* _WHAT NEEDS TO BE DONE_: From the entries below, please output exactly the lines starting at the one containing "C 13.84 11.541 -0.605" and ending at the one containing "C 3.08 7.105 1.92", both included.

* _RECORDS PROVIDED_:
+---+

Relaxed point defects in SiC (P63mc)

Each is one defect in a periodic cell, named by the atoms that it adds and removes. Nearby atoms may have rearranged, and its site needn't be the most stable one. Unless it was free, the lattice is the bulk crystal's, which may come from another functional.

Ta in place of one Si atom (C78Si77Ta, charge +1), relaxed in r2SCAN:
156
Lattice="10.7639 2.6634 5.0481 6.1508 5.3267 -10.0961 -1.5377 7.9901 10.0961" pbc="T T T"
Si 7.72 6.197 -7.528
C 10.761 6.211 -5.65
C 4.607 6.211 -5.645
C 7.692 6.212 -5.644
Si 4.613 4.434 -5.023
Si 7.688 4.436 -5.021
Si 6.15 7.103 -5.029
Si 9.229 7.102 -5.021
Si 12.293 7.096 -5.024
C 4.615 4.438 -3.129
C 7.688 4.439 -3.127
C 6.151 7.103 -3.134
C 9.226 7.101 -3.127
C 12.301 7.1 -3.127
C 15.375 7.097 -3.129
C 7.69 9.761 -3.13
C 10.76 9.765 -3.129
C 13.832 9.764 -3.13
Si 3.082 3.553 -2.508
Si 6.153 3.551 -2.503
Si 4.616 6.215 -2.504
Si 7.686 6.215 -2.504
Si 10.762 6.212 -2.501
Si 13.834 6.208 -2.5
Si 6.152 8.876 -2.503
Si 9.226 8.875 -2.501
Si 12.292 8.875 -2.499
Si 15.348 8.861 -2.481
C 3.079 3.553 -0.607
C 6.154 3.551 -0.606
C 4.616 6.216 -0.606
C 7.688 6.215 -0.609
C 10.765 6.21 -0.599
C 13.84 6.213 -0.607
C 6.153 8.876 -0.606
C 9.229 8.87 -0.606
C 12.302 8.877 -0.605
C 4.616 11.543 -0.606
C 7.708 11.519 -0.607
C 10.769 11.535 -0.604
C 13.84 11.541 -0.605
Si 3.136 1.779 0.026
Si 4.622 4.443 0.022
Si 7.686 4.442 0.014
Si 10.765 4.437 0.026
Si 1.57 4.486 0.026
Si 3.088 7.114 0.024
Si 6.153 7.102 0.021
Si 9.224 7.101 0.014
Si 12.306 7.103 0.015
Si 4.618 9.76 0.024
Si 7.696 9.751 0.023
Si 10.764 9.76 0.023
Si 13.835 9.767 0.025
Si 6.18 12.382 0.026
Si 9.238 12.422 0.024
Si 12.302 12.426 0.022
C 3.084 1.774 1.919
C 1.541 4.444 1.919
C 4.612 4.441 1.918
C 7.678 4.442 1.91
C 3.08 7.105 1.92
C 6.152 7.101 1.919
C 9.219 7.108 1.91
C 12.313 7.109 1.911
C 4.616 9.765 1.919
C 7.689 9.764 1.918
C 10.766 9.763 1.92
C 13.844 9.769 1.919
C 6.156 12.424 1.919
C 9.23 12.426 1.921
C 12.304 12.423 1.918
C 15.378 12.429 1.919
C 0.001 1.775 1.997
C 10.767 4.437 1.958
Si 6.143 3.549 2.544
Si 9.192 3.53 2.505
Si 3.079 3.554 2.55
Si 1.542 6.224 2.549
Si 4.614 6.217 2.548
Si 7.686 6.215 2.54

+---+

* _COMPLETED TASK_:
C 13.84 11.541 -0.605
Si 3.136 1.779 0.026
Si 4.622 4.443 0.022
Si 7.686 4.442 0.014
Si 10.765 4.437 0.026
Si 1.57 4.486 0.026
Si 3.088 7.114 0.024
Si 6.153 7.102 0.021
Si 9.224 7.101 0.014
Si 12.306 7.103 0.015
Si 4.618 9.76 0.024
Si 7.696 9.751 0.023
Si 10.764 9.76 0.023
Si 13.835 9.767 0.025
Si 6.18 12.382 0.026
Si 9.238 12.422 0.024
Si 12.302 12.426 0.022
C 3.084 1.774 1.919
C 1.541 4.444 1.919
C 4.612 4.441 1.918
C 7.678 4.442 1.91
C 3.08 7.105 1.92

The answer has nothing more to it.